Nothing below is to be printed except the lines between the line holding "O 4.352 1.526 9.536" and the line holding "Ga 0.009 7.499 10.95", inclusive, each exactly as it appears.

▶ [Material for this task]:
-----
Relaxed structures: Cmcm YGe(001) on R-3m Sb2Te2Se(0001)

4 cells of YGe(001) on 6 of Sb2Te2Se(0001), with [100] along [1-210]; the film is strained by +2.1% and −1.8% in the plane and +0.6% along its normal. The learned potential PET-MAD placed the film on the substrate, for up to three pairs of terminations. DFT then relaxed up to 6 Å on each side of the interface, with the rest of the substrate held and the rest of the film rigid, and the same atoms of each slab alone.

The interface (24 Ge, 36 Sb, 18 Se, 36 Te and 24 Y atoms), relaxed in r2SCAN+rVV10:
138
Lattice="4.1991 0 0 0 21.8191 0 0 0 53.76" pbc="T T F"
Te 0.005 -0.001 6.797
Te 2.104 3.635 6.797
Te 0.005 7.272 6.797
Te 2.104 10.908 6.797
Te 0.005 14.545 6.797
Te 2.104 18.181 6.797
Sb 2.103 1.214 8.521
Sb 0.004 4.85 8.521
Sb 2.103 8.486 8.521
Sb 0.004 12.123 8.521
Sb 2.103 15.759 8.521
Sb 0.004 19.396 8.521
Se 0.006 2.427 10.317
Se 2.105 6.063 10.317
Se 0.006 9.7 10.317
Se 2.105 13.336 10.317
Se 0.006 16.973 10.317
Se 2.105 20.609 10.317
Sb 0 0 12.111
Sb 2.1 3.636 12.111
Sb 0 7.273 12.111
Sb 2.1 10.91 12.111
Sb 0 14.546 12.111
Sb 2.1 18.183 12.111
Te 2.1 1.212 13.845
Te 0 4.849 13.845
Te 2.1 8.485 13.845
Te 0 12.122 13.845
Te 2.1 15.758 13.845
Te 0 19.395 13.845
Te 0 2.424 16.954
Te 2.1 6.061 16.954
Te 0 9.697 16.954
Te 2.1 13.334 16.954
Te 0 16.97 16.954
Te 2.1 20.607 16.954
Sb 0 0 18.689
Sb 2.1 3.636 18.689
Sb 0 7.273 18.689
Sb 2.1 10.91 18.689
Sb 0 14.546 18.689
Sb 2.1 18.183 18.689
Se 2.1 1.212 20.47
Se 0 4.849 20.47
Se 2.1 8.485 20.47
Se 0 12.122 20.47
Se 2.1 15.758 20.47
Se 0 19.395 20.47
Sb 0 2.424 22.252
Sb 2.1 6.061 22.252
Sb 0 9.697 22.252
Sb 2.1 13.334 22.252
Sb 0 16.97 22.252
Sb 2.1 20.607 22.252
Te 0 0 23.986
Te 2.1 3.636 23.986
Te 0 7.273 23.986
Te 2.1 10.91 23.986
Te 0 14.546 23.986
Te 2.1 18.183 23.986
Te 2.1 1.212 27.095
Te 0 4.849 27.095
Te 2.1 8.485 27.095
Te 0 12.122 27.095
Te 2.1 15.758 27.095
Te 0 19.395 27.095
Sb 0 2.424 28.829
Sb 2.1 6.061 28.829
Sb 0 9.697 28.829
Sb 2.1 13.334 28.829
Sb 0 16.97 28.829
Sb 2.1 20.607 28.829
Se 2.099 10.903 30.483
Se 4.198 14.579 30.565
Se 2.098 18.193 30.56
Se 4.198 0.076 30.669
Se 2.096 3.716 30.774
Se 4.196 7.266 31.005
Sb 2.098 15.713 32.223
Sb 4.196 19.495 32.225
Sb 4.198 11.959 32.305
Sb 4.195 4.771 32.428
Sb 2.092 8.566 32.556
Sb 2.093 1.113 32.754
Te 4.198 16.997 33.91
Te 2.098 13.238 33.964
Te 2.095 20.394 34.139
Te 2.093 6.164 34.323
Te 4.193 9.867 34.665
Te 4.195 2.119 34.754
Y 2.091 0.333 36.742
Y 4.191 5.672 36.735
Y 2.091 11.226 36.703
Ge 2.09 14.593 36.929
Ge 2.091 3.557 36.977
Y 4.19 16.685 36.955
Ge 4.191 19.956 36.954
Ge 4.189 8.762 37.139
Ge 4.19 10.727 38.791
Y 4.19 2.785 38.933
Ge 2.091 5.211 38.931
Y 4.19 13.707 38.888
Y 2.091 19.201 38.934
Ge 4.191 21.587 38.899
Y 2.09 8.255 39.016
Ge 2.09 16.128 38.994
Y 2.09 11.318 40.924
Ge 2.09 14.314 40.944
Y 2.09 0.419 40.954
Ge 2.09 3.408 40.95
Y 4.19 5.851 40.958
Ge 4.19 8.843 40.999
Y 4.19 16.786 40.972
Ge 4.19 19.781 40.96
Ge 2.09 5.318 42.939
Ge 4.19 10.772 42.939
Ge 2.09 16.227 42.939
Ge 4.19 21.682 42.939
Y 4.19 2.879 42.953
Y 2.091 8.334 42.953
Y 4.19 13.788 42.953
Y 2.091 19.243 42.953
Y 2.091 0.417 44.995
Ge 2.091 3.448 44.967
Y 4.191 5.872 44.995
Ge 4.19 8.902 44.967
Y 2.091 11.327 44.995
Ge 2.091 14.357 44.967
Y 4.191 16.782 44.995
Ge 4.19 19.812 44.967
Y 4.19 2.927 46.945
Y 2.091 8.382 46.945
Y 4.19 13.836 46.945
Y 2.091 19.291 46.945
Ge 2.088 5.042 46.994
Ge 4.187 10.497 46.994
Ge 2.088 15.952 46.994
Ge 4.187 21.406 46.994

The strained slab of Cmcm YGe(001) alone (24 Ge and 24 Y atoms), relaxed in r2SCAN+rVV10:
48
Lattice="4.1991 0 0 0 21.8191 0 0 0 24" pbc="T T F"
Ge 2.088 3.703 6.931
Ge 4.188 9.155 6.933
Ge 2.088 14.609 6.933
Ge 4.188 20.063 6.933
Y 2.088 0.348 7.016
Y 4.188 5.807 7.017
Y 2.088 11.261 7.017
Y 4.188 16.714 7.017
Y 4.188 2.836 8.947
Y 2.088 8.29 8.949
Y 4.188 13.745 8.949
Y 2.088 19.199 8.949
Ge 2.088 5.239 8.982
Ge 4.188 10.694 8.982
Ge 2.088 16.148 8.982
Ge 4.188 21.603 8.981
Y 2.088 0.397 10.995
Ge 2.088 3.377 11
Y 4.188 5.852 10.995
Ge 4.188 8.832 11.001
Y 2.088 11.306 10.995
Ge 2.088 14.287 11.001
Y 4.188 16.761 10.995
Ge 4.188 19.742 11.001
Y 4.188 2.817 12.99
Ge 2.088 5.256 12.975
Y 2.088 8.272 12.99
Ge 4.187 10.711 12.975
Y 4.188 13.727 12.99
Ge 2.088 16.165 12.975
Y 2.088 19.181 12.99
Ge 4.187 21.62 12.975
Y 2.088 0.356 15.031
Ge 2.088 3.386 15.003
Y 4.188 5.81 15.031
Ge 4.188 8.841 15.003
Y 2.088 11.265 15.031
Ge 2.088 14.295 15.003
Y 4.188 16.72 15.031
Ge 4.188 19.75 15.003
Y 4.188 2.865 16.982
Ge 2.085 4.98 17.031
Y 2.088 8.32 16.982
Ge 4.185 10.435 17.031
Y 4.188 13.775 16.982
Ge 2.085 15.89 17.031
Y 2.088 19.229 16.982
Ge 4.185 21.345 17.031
-----
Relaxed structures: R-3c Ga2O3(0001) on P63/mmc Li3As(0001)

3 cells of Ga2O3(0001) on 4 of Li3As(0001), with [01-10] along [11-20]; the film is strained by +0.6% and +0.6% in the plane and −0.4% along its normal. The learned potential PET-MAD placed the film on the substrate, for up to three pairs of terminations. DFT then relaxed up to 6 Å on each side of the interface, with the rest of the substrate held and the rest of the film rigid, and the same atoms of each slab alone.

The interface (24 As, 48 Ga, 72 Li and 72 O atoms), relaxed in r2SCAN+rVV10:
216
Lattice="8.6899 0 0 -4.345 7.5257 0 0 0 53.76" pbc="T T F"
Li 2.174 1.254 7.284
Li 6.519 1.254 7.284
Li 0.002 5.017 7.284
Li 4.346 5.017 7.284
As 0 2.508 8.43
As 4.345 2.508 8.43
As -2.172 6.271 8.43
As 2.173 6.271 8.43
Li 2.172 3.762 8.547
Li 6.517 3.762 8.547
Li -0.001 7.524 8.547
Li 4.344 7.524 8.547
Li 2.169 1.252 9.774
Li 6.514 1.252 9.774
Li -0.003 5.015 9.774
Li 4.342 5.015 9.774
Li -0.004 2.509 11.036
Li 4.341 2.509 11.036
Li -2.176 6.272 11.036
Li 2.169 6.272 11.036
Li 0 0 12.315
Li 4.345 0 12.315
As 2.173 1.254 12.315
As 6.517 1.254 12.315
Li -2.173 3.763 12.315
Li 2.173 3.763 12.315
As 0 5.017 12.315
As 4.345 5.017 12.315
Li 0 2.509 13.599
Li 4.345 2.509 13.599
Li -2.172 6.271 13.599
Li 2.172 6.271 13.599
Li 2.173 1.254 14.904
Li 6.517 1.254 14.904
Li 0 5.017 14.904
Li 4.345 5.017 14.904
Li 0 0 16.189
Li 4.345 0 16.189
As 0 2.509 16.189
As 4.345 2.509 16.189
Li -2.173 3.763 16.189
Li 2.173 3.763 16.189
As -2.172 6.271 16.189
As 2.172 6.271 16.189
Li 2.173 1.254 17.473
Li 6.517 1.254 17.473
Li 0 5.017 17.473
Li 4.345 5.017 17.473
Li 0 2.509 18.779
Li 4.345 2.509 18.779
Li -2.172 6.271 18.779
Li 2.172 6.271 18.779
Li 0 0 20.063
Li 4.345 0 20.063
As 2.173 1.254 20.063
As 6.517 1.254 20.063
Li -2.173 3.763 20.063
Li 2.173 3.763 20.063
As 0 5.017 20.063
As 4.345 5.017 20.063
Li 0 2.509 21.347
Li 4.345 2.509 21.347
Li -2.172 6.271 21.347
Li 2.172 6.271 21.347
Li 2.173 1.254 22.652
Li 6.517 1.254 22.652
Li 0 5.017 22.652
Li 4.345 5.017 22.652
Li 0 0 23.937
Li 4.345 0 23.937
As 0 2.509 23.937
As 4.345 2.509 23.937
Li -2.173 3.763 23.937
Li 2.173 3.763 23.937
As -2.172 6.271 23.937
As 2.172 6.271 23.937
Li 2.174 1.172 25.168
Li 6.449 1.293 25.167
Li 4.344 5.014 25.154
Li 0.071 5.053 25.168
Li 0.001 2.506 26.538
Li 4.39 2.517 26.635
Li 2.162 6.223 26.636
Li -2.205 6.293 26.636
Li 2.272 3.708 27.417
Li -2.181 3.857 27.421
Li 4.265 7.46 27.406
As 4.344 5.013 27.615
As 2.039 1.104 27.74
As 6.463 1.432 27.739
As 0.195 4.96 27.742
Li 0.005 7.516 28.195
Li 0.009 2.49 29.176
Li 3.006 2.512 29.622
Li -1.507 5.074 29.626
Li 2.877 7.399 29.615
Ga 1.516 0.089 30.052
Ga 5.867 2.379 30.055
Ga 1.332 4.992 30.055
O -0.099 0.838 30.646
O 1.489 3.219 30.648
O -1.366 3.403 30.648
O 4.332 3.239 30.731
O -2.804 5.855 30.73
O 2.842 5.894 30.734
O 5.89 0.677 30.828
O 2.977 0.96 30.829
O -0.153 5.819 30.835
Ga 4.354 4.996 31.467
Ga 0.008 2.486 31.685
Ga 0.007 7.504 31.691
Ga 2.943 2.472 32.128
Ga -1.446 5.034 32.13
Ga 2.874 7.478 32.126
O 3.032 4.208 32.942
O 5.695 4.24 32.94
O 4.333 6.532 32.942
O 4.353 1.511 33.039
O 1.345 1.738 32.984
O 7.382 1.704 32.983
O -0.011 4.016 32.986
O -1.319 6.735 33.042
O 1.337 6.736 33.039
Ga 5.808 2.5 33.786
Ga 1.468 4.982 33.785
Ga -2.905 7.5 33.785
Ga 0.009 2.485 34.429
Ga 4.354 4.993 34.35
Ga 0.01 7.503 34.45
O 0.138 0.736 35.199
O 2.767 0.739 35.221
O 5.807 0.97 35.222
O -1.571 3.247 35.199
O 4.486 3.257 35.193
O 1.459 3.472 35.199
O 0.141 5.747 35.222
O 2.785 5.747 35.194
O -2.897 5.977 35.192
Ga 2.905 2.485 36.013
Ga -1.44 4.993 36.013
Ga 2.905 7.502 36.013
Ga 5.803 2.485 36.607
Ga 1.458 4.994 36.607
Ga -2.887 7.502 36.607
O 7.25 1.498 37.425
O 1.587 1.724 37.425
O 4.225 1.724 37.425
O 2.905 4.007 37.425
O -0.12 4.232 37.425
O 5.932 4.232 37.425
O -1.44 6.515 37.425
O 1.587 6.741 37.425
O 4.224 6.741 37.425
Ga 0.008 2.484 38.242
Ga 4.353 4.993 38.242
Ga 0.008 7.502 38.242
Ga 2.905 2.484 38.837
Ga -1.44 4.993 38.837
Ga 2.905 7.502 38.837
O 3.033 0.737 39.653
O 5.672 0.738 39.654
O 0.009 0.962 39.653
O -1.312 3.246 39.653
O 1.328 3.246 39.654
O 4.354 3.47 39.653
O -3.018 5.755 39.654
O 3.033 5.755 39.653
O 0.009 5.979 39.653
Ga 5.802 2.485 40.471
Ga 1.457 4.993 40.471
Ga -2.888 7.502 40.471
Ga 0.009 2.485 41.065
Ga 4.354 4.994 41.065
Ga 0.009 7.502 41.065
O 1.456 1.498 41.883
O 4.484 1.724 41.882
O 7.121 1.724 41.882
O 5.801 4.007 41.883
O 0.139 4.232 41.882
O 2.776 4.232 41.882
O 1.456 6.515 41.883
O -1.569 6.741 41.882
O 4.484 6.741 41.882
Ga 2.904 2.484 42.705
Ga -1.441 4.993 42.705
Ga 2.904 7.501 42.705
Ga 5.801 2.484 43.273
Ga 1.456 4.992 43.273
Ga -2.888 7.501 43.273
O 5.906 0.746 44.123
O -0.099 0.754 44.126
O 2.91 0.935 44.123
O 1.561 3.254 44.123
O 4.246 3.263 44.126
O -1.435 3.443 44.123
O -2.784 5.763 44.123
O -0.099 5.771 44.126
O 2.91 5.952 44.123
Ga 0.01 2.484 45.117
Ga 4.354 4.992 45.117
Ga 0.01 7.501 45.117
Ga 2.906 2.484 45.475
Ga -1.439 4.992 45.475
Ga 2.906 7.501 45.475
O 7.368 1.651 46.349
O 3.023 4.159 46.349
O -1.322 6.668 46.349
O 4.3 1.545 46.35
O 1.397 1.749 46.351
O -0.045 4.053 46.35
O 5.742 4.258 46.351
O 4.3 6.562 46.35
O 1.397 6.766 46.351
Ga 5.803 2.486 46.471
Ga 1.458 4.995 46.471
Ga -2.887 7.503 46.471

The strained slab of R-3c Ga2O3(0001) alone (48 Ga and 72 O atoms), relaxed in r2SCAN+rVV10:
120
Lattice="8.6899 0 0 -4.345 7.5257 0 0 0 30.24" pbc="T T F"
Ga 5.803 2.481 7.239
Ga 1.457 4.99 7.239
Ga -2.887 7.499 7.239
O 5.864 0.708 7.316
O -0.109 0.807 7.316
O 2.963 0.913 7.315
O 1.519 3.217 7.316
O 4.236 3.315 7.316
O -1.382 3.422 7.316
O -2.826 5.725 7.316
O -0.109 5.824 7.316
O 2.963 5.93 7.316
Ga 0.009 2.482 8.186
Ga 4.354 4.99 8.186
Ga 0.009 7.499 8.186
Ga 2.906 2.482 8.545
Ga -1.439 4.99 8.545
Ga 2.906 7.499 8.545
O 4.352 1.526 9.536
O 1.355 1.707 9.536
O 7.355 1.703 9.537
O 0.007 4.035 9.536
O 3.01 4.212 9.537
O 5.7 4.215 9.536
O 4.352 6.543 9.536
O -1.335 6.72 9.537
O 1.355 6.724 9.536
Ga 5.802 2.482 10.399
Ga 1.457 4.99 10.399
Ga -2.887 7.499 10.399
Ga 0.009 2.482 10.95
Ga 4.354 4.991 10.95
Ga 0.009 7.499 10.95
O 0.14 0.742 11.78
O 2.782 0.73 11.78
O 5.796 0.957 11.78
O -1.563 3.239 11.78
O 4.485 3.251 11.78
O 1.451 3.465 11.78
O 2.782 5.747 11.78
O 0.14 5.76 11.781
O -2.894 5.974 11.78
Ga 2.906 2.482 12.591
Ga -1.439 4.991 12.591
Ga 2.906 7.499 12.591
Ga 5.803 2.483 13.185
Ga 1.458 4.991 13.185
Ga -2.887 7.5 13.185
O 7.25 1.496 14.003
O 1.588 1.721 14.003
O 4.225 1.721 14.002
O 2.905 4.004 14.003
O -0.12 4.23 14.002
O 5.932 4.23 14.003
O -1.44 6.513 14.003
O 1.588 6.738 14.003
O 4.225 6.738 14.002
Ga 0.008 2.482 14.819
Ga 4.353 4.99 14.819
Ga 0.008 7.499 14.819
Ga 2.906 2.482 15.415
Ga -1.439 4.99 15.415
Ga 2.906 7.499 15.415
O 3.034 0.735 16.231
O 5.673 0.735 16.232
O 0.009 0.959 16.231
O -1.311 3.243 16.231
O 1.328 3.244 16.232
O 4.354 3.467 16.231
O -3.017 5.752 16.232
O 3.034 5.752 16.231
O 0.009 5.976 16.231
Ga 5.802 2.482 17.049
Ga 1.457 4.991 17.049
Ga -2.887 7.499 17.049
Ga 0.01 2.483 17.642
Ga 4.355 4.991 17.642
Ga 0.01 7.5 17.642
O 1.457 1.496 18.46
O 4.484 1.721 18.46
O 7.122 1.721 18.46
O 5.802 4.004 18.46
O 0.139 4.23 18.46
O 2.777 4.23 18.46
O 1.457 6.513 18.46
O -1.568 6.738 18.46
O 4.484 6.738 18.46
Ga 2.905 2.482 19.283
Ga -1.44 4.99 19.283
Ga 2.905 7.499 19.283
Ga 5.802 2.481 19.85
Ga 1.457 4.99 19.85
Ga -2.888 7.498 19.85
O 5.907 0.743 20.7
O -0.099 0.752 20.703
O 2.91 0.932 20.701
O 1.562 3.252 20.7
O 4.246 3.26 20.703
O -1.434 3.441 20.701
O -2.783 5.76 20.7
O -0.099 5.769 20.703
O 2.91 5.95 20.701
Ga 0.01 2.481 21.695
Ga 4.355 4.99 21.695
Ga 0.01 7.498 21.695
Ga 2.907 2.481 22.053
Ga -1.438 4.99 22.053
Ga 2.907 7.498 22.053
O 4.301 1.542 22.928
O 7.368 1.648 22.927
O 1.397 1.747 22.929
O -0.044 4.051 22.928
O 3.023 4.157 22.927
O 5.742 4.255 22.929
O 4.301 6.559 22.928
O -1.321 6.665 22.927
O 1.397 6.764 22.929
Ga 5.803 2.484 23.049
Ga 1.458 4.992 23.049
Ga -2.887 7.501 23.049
-----
▶ [Exercise response]:
O 4.352 1.526 9.536
O 1.355 1.707 9.536
O 7.355 1.703 9.537
O 0.007 4.035 9.536
O 3.01 4.212 9.537
O 5.7 4.215 9.536
O 4.352 6.543 9.536
O -1.335 6.72 9.537
O 1.355 6.724 9.536
Ga 5.802 2.482 10.399
Ga 1.457 4.99 10.399
Ga -2.887 7.499 10.399
Ga 0.009 2.482 10.95
Ga 4.354 4.991 10.95
Ga 0.009 7.499 10.95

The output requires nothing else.